• Task statement: Begin at the first line of the records below and, please, give each line again exactly until the line with "substitutional on Ga, in" is included.

Saved entries:
{"formula": "PbS", "sg": "Fm3̄m", "case": "F interstitial", "xc": "an ML model of the study of a defect (r²SCAN+rVV10, against HSE06's band edges)", "remark": "further charges may be stable", "mid-gap defect formation energy in the most favourable chemical-potential limit [eV]": 0.76}
{"formula": "ordered CuGaSe₀.₅S₁.₅", "sg": "C2", "case": "vanadium substitutional on Ga, in the growth that favours it most", "xc": "ML-r²SCAN with HSE06 band edges", "remark": "further charges may be stable", "formation energy for E_F in the middle of the band gap [eV]": 0.68}
{"formula": "Rb5HfCu2F13", "sg": "Pnma", "case": "Cu on Rb's site, in the growth that favours it most", "xc": "ML-r²SCAN with HSE06 band edges", "remark": "further charges may be stable", "formation energy for E_F in the middle of the band gap [eV]": 1.04}
{"formula": "Mg2ZnO3", "sg": "P-3m1", "case": "interstitial Zn, in the growth that favours it most", "xc": "ML-r²SCAN with HSE06 band edges", "remark": "further charges may be stable", "formation energy for E_F in the middle of the band gap [eV]": 4.08}
{"formula": "Sc6WO12", "sg": "R-3", "case": "Mg on Sc's site, in the growth that favours it most", "xc": "ML-r²SCAN with HSE06 band edges", "remark": "further charges may be stable", "formation energy for E_F in the middle of the band gap [eV]": 0.39}
{"formula": "RbCuTe3", "sg": "P21/c", "case": "O on Te's site, in the growth that favours it most", "xc": "ML-r²SCAN with HSE06 band edges", "remark": "further charges may be stable", "formation energy for E_F in the middle of the band gap [eV]": 1.37}
{"formula": "MgSe", "sg": "Fm3̄m", "case": "As substitutional on Se", "xc": "an ML model of the study of a defect (r²SCAN, against HSE06's band edges)", "remark": "further charges may be stable", "mid-gap defect formation energy in the most favourable chemical-potential limit [eV]": 0.77}
{"formula": "SrMgPCl", "sg": "P4/nmm", "case": "vacant Mg site, in the growth that favours it most", "xc": "ML-r²SCAN with HSE06 band edges", "remark": "further charges may be stable", "formation energy for E_F in the middle of the band gap [eV]": 1.85}
{"formula": "Ca₃WO₆", "sg": "R3̄", "case": "La substitutional on Ca, in the growth that favours it most", "xc": "ML-r²SCAN with HSE06 band edges", "remark": "further charges may be stable", "formation energy for E_F in the middle of the band gap [eV]": -0.87}
{"formula": "ordered Ba₀.₂₅Ca₀.₇₅SnS₃", "sg": "P2₁", "case": "La substitutional on Ca, in the growth that favours it most", "xc": "ML-r²SCAN with HSE06 band edges", "remark": "further charges may be stable", "formation energy for E_F in the middle of the band gap [eV]": -0.06}
{"formula": "Ag₃AsS₄", "sg": "P4/nmm", "case": "antisite As on the Ag sublattice, in the growth that favours it most", "xc": "ML-r²SCAN with HSE06 band edges", "remark": "further charges may be stable", "formation energy for E_F in the middle of the band gap [eV]": 1.27}
{"formula": "ZnGeP2", "sg": "I-42d", "case": "Tl on Zn's site", "xc": "an ML model of the study of a defect (r²SCAN, against HSE06's band edges)", "remark": "further charges may be stable", "mid-gap defect formation energy in the most favourable chemical-potential limit [eV]": 0.96}
{"formula": "ordered ScAs₀.₇₅P₀.₂₅", "sg": "P4̄3m", "case": "As self-interstitial, in the growth that favours it most", "xc": "ML-r²SCAN+rVV10 with HSE06 band edges", "remark": "further charges may be stable", "formation energy for E_F in the middle of the band gap [eV]": 2.00}
{"formula": "ordered Ba₀.₅Sr₁.₅Ge", "sg": "Pmc2₁", "case": "vacant Ge site, in the growth that favours it most", "xc": "ML-r²SCAN with HSE06 band edges", "remark": "further charges may be stable", "formation energy for E_F in the middle of the band gap [eV]": 0.20}
{"formula": "Ag₂FeCrO₄", "sg": "P3̄m1", "case": "vacant Ag site, in the growth that favours it most", "xc": "ML-r²SCAN with HSE06 band edges", "remark": "further charges may be stable", "formation energy for E_F in the middle of the band gap [eV]": 0.72}
{"formula": "ordered Cd₀.₅Zn₀.₅GeP₂", "sg": "I4̄", "case": "H interstitial", "xc": "an ML model of the study of a defect (r²SCAN, against HSE06's band edges)", "remark": "further charges may be stable", "mid-gap defect formation energy in the most favourable chemical-potential limit [eV]": 1.61}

• Answer:
{"formula": "PbS", "sg": "Fm3̄m", "case": "F interstitial", "xc": "an ML model of the study of a defect (r²SCAN+rVV10, against HSE06's band edges)", "remark": "further charges may be stable", "mid-gap defect formation energy in the most favourable chemical-potential limit [eV]": 0.76}
{"formula": "ordered CuGaSe₀.₅S₁.₅", "sg": "C2", "case": "vanadium substitutional on Ga, in the growth that favours it most", "xc": "ML-r²SCAN with HSE06 band edges", "remark": "further charges may be stable", "formation energy for E_F in the middle of the band gap [eV]": 0.68}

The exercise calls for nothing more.